• [WHAT IS NEEDED]: From the data below, set down exactly the lines between the one holding "2.7 | 2.3 | 0.0 |" and the one holding "The Raman tensors", inclusive, and no others.
═══ STORED DATA
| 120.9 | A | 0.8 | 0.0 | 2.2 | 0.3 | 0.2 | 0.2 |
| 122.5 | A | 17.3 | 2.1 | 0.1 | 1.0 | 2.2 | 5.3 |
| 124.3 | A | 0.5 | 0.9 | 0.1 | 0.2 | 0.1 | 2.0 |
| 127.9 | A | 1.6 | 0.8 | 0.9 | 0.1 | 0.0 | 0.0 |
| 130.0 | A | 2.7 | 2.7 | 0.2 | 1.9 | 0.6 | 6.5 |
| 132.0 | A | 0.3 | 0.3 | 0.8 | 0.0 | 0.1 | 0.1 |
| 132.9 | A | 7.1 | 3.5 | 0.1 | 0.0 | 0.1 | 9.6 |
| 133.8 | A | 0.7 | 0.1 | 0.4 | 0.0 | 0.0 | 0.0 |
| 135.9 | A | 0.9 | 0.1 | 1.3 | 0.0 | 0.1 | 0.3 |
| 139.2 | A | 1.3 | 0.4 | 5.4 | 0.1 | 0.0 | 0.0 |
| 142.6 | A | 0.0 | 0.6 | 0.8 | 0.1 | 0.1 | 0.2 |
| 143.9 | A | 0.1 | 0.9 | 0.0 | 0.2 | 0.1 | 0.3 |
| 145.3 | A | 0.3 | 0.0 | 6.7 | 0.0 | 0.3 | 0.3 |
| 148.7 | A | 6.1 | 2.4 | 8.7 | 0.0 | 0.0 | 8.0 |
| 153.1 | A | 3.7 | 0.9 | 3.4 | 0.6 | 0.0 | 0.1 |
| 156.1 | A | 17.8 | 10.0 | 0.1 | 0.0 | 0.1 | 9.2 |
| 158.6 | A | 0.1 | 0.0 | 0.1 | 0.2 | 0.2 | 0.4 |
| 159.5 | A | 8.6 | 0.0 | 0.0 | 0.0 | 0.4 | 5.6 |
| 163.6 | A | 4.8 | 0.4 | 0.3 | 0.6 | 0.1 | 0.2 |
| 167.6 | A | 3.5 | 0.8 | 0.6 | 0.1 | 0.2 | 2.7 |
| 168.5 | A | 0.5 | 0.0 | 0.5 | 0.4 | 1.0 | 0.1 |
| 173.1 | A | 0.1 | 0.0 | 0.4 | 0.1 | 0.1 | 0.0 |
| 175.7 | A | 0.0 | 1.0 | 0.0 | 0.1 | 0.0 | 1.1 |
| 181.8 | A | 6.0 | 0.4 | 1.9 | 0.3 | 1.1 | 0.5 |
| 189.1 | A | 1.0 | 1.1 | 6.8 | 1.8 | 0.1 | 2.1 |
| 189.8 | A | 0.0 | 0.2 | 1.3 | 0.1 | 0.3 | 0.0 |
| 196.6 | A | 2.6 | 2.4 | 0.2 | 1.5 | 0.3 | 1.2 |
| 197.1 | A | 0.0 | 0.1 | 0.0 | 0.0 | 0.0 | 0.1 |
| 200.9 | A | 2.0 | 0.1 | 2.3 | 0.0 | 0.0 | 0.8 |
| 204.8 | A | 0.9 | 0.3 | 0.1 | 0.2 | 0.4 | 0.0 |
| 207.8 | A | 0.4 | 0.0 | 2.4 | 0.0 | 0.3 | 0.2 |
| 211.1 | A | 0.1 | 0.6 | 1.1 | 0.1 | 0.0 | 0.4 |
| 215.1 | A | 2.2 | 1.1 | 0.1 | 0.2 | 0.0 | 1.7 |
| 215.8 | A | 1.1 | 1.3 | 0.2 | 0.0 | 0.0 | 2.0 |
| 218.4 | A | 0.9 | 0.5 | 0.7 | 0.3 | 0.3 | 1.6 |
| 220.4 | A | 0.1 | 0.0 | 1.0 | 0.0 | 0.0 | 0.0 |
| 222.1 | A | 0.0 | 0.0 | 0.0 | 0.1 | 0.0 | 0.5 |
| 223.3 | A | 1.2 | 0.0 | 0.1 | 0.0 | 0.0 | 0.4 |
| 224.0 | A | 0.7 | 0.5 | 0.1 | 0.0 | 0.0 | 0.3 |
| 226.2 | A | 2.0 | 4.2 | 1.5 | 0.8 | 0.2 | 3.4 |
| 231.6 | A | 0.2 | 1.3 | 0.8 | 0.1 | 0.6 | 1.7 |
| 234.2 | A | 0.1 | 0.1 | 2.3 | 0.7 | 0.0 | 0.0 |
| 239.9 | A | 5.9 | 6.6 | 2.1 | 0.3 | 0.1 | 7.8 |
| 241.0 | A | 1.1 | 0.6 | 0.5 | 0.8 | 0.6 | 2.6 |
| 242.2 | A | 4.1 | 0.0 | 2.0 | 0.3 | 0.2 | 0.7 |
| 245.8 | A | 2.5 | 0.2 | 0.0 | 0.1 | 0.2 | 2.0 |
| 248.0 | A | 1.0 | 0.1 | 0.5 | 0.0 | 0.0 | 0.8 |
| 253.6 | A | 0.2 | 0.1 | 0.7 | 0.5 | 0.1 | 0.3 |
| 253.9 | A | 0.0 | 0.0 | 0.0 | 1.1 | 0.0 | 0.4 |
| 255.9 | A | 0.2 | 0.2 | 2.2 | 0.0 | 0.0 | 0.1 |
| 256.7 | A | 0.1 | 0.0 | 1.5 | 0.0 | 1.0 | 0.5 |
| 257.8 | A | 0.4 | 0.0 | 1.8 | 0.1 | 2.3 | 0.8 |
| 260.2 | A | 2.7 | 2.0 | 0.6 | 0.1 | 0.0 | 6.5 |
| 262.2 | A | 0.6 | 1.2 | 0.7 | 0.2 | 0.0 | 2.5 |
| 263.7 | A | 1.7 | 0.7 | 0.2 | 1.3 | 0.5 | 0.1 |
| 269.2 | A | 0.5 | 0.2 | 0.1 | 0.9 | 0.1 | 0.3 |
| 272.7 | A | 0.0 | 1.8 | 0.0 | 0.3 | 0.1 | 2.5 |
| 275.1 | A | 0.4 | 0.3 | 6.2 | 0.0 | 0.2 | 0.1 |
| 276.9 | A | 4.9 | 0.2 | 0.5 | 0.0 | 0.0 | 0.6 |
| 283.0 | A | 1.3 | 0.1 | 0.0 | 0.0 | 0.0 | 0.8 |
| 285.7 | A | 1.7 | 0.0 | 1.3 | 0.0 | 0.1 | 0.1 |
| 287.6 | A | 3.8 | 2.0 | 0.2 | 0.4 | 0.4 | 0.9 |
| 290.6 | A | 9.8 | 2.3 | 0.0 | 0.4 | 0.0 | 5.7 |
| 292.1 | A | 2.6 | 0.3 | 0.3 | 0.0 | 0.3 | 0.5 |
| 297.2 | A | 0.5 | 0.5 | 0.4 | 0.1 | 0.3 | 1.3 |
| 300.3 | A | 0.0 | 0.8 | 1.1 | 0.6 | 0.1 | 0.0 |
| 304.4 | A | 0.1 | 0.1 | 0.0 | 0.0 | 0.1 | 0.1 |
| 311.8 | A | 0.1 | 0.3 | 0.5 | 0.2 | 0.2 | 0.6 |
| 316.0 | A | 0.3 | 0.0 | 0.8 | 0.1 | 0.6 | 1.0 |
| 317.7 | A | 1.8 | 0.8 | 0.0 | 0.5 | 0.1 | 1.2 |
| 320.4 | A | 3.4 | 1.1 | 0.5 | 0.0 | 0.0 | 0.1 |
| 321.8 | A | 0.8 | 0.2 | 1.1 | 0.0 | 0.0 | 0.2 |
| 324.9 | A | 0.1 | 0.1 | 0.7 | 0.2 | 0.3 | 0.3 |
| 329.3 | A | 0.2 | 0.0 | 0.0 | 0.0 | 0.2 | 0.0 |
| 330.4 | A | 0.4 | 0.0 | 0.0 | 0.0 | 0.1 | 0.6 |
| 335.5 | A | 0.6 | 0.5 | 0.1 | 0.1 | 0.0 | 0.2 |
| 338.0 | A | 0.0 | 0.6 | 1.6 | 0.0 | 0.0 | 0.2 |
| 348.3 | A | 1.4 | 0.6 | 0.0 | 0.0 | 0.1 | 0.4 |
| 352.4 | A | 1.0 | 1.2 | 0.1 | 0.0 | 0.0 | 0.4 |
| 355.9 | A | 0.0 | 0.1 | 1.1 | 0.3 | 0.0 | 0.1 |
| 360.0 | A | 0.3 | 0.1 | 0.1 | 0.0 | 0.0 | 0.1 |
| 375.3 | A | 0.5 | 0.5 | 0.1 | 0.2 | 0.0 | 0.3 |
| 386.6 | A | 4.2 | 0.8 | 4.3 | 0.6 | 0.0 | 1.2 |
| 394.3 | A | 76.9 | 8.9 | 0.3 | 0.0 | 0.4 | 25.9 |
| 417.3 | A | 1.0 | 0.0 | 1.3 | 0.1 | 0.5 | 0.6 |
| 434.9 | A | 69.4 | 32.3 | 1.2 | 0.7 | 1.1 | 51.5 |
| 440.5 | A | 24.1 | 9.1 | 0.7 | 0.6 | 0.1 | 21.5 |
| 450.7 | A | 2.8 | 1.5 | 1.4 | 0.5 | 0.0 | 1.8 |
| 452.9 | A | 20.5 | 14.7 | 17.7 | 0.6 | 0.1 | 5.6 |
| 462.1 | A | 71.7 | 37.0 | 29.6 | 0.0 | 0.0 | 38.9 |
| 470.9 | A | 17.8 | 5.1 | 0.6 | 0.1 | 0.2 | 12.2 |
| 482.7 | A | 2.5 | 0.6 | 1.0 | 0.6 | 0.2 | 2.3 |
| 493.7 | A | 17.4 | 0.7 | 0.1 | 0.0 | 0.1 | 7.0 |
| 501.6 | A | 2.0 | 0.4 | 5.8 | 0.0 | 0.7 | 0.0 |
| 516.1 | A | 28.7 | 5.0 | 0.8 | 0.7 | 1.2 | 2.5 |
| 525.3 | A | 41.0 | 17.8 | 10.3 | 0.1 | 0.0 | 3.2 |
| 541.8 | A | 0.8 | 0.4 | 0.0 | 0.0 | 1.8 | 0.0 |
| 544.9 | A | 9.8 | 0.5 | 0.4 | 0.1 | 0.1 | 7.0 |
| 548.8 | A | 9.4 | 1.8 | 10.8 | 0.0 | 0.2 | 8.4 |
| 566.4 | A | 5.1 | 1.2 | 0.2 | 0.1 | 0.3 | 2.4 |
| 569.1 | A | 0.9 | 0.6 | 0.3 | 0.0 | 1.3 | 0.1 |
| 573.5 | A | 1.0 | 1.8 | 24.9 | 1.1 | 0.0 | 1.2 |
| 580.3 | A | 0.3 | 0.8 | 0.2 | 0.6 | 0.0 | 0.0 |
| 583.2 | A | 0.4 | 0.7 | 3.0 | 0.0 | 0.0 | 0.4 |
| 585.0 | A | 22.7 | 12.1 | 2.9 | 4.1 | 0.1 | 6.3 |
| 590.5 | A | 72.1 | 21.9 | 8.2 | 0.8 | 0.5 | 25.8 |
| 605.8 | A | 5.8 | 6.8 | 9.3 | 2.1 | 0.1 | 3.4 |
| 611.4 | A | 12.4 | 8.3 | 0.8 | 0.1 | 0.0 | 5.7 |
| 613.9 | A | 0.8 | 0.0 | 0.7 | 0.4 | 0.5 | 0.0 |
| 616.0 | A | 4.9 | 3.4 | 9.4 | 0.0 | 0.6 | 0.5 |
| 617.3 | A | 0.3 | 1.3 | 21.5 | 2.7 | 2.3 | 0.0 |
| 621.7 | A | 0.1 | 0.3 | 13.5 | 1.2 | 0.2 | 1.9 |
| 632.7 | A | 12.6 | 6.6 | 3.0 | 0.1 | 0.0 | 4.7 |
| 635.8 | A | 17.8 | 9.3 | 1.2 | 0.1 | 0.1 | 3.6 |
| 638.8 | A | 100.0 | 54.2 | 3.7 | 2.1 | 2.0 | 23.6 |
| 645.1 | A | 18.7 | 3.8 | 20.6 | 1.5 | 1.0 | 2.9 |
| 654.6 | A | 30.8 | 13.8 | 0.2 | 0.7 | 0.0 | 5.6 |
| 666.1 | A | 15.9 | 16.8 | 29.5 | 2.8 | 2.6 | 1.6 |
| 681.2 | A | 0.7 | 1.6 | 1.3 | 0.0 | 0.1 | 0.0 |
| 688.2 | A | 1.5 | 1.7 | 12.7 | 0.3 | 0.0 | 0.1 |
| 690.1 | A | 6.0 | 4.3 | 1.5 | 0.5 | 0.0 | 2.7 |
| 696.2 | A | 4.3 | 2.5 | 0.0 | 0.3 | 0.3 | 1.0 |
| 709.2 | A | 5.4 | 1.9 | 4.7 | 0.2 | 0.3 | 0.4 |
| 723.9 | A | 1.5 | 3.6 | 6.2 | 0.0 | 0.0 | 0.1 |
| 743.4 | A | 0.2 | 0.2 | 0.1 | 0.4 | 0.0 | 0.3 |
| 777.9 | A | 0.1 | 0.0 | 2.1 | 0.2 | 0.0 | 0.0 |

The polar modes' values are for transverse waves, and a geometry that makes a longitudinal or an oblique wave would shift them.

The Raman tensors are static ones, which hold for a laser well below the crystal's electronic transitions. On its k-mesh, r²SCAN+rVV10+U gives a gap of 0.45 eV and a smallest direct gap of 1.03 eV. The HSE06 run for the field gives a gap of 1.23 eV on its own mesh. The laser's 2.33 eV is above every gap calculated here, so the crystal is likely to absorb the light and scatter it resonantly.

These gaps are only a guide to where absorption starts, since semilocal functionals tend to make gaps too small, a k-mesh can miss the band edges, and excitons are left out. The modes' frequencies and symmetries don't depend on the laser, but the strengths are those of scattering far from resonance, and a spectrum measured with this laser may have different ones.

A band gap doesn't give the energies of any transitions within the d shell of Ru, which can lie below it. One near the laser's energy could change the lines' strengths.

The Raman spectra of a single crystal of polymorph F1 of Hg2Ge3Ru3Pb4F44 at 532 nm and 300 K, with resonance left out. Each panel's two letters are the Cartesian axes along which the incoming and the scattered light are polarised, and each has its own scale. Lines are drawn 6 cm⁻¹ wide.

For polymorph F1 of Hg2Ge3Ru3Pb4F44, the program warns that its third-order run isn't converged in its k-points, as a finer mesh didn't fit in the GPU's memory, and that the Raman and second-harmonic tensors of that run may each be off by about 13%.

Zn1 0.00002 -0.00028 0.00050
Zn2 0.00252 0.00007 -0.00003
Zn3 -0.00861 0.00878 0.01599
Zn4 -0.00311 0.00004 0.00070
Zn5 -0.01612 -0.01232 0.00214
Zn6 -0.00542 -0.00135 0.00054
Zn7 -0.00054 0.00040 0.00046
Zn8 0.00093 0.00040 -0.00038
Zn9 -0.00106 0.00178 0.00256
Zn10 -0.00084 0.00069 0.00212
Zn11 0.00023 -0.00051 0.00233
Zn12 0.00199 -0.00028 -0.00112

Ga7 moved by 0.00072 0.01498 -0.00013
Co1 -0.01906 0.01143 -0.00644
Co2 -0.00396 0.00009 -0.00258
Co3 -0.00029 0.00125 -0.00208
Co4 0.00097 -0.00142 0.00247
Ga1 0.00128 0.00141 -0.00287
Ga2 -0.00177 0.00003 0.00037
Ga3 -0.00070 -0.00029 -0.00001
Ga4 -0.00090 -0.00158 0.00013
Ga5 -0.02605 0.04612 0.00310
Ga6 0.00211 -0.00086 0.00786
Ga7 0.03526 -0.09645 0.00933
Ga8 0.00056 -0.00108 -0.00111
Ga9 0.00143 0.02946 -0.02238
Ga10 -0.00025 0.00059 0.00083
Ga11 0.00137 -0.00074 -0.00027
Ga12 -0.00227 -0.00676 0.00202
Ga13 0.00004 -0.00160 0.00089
══════
• [YOUR RESPONSE]:
| 617.3 | A | 0.3 | 1.3 | 21.5 | 2.7 | 2.3 | 0.0 |
| 621.7 | A | 0.1 | 0.3 | 13.5 | 1.2 | 0.2 | 1.9 |
| 632.7 | A | 12.6 | 6.6 | 3.0 | 0.1 | 0.0 | 4.7 |
| 635.8 | A | 17.8 | 9.3 | 1.2 | 0.1 | 0.1 | 3.6 |
| 638.8 | A | 100.0 | 54.2 | 3.7 | 2.1 | 2.0 | 23.6 |
| 645.1 | A | 18.7 | 3.8 | 20.6 | 1.5 | 1.0 | 2.9 |
| 654.6 | A | 30.8 | 13.8 | 0.2 | 0.7 | 0.0 | 5.6 |
| 666.1 | A | 15.9 | 16.8 | 29.5 | 2.8 | 2.6 | 1.6 |
| 681.2 | A | 0.7 | 1.6 | 1.3 | 0.0 | 0.1 | 0.0 |
| 688.2 | A | 1.5 | 1.7 | 12.7 | 0.3 | 0.0 | 0.1 |
| 690.1 | A | 6.0 | 4.3 | 1.5 | 0.5 | 0.0 | 2.7 |
| 696.2 | A | 4.3 | 2.5 | 0.0 | 0.3 | 0.3 | 1.0 |
| 709.2 | A | 5.4 | 1.9 | 4.7 | 0.2 | 0.3 | 0.4 |
| 723.9 | A | 1.5 | 3.6 | 6.2 | 0.0 | 0.0 | 0.1 |
| 743.4 | A | 0.2 | 0.2 | 0.1 | 0.4 | 0.0 | 0.3 |
| 777.9 | A | 0.1 | 0.0 | 2.1 | 0.2 | 0.0 | 0.0 |

The polar modes' values are for transverse waves, and a geometry that makes a longitudinal or an oblique wave would shift them.

The Raman tensors are static ones, which hold for a laser well below the crystal's electronic transitions. On its k-mesh, r²SCAN+rVV10+U gives a gap of 0.45 eV and a smallest direct gap of 1.03 eV. The HSE06 run for the field gives a gap of 1.23 eV on its own mesh. The laser's 2.33 eV is above every gap calculated here, so the crystal is likely to absorb the light and scatter it resonantly.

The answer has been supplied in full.